DIRECTIONS =>
When the string "yield" occurs in a line of the listing below, return that line.

*** Opening GIVEN INFORMATION ***

Machine-learning estimates for possibly hypothetical materials (not calculations)

Compound & Symmetry & System & Functional & Remark & Result \\
\hline
HfSiO4(100) on a Sc2S3(001) substrate & - & - & ML-r2SCAN+rVV10 with HSE06 band edges & - & valence offset (film less substrate) -3.1 eV \\
SrLa2Al2O7 & I4mm & - & ML-r2SCAN+U & without LO-TO splitting & highest zone-center phonon frequency 715 cm⁻¹ \\
Pnma Sr2Sn(100) on P21/c As2S3(010) & - & - & ML-r2SCAN+rVV10 with HSE06 band edges & - & valence offset (film less substrate) 1.7 eV \\
TlGeSe3 & Pbca, #61 & Br substitutional on Se & ML-r2SCAN+rVV10 with HSE06 band edges & further charges may be stable & transition level above valence band (+1/0) 1.2 eV \\
melt-quenched amorphous Se-Ge-Sb (24 at.% Ge and 10 at.% Sb, balance Se) & - & - & ML-r2SCAN+rVV10 & a learned potential made the glass & Young's modulus 16 GPa \\
melt-quenched amorphous zinc germanium oxide (Ge/(Zn+Ge) = 0.37) & - & - & ML-r2SCAN+rVV10 & a learned potential made the glass & Young's modulus 81 GPa \\
Sn3LiNb5 & P63/mcm, #193 & - & ML-r2SCAN, quasi-harmonic to first order & - & mean linear thermal expansion at 300 K by r2SCAN 8 10⁻⁶/K \\
Pd2EuSi2 & I4/mmm, #139 & (101) slab & ML-DFT (r2SCAN) & - & work function 2.7 eV \\
WRb3O3F3 & P-4m2, #115 & (114) slab & ML-r2SCAN+rVV10 & - & ionization potential 5.3 eV \\
Ge/CdMgS (31.25% Cd) heterostructure on InP(001) & - & - & ML-HSE06+SOC & this method failed a lab check & electron barrier from the first layer into the second 0.5 eV \\
Rb2GeTeO6 & R3, #146 & - & ML-DD-r2SCANH with spin-orbit coupling & - & predicted band gap 6.4 eV \\
Br solute in Ta at 800 K & - & - & ML-DFT (r2SCAN) & - & free energy of segregation to grain boundaries -1.5 eV \\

Learned estimates of DFT results for possibly hypothetical materials (not simulated directly)

With ML-r²SCAN+rVV10, we obtain for rhombohedral CEr2Te (10-14) in R-3m a workfunction of 3.78 eV.

With ML-r2SCAN meta-GGA, we obtain for the (0001) facet of hexagonal Zn3Ga2Al intermetallic in P6_3/mmc a workfunction of 4.21 eV.

Calculations on the (100) surface of LiBiMo2P9 in Pnma with ML-r²SCAN+rVV10 yield a workfunction of 4.63 eV.

With ML-r2SCAN meta-GGA, we obtain for the (0001) surface of BaPd2Au in R-3m a workfunction of 1.77 eV.

With ML-r2SCAN meta-GGA, we obtain for the (201) surface of In3Ga7 in C2/m a workfunction of 4.08 eV.

With ML-r2SCAN meta-GGA, we obtain for the (130) facet of orthorhombic Ru3ZnO (ruthenium zinc oxide) in Cmcm a workfunction of 4.67 eV.

With ML-r2SCAN meta-GGA, we obtain for the (103) facet of tetragonal TlAg6Te4 (thallium silver telluride) in I4/mmm a workfunction of 4.93 eV.

With ML-r²SCAN+rVV10, we obtain for the (111) facet of orthorhombic Zr3PdN (zirconium palladium nitride) in Cmcm a workfunction of 3.81 eV.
A fitted model's guesses for possibly hypothetical materials (not first-principles results):

Calculations on melt-quenched amorphous Y₀.₆₅Zr₀.₂₈Nb₀.₀₇O₁.₇₁ with ML-r2SCAN+rVV10 (remark: a learned potential made the glass) yield a mass density ρm of 5.26 g/cc.
With ML-r2SCAN+rVV10, we obtain for amorphous Ag81Bi12Al7 oxide (remark: a learned potential made the glass) a mass density ρm of 7.68 g/cc.
With ML-r²SCAN, we obtain for a-Fe₇₆Nb₅P₁₅Ti₄ (remark: a learned potential made the glass) a mass density ρm of 7.20 g/cc.
Calculations on amorphous Si76Ba13Sr11 oxynitride with 77% N with ML-r2SCAN+rVV10 (remark: a learned potential made the glass) yield a mass density ρm of 3.59 g/cc.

| Formula | Symmetry | Case | Method | Remark | Result |
|---|---|---|---|---|---|
| Nb4NiP | P4/mcc, tetragonal | - | ML-r2SCAN | - | ΔEf -0.52 eV/atom |
| ZnH2 | Fm-3m | (111) surface | ML-r²SCAN+U+rVV10 | - | ionisation energy 6.00 eV |
| Lu4Zr3InN6 | I4/m, tetragonal | (310) facet | ML-r2SCAN | - | electron work function 2.77 eV |
| amorphous Ga0.55Al0.45OxNy (N/(N+O) = 0.54) | - | - | ML-r²SCAN+rVV10 | a learned potential made the glass | formation energy -1.63 eV/atom |
| Zr3N4 | C2/m, monoclinic | - | ML-r2SCAN | - | static dielectric constant 55.2 |
| SrAu2Cl8 | I422 | - | ML-r²SCAN+rVV10 | - | ΔEf -1.13 eV/atom |
| CsBr3Se2 | C2, monoclinic | - | ML-HSE06 | - | predicted E_gap 2.40 eV |
| Fe2GeS5 | P2/m, monoclinic | (11-1) facet | ML-r2SCAN | - | ionisation energy 5.83 eV |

*** Closing GIVEN INFORMATION ***

WRITTEN RESPONSE =>
Calculations on the (100) surface of LiBiMo2P9 in Pnma with ML-r²SCAN+rVV10 yield a workfunction of 4.63 eV.
Calculations on melt-quenched amorphous Y₀.₆₅Zr₀.₂₈Nb₀.₀₇O₁.₇₁ with ML-r2SCAN+rVV10 (remark: a learned potential made the glass) yield a mass density ρm of 5.26 g/cc.
Calculations on amorphous Si76Ba13Sr11 oxynitride with 77% N with ML-r2SCAN+rVV10 (remark: a learned potential made the glass) yield a mass density ρm of 3.59 g/cc.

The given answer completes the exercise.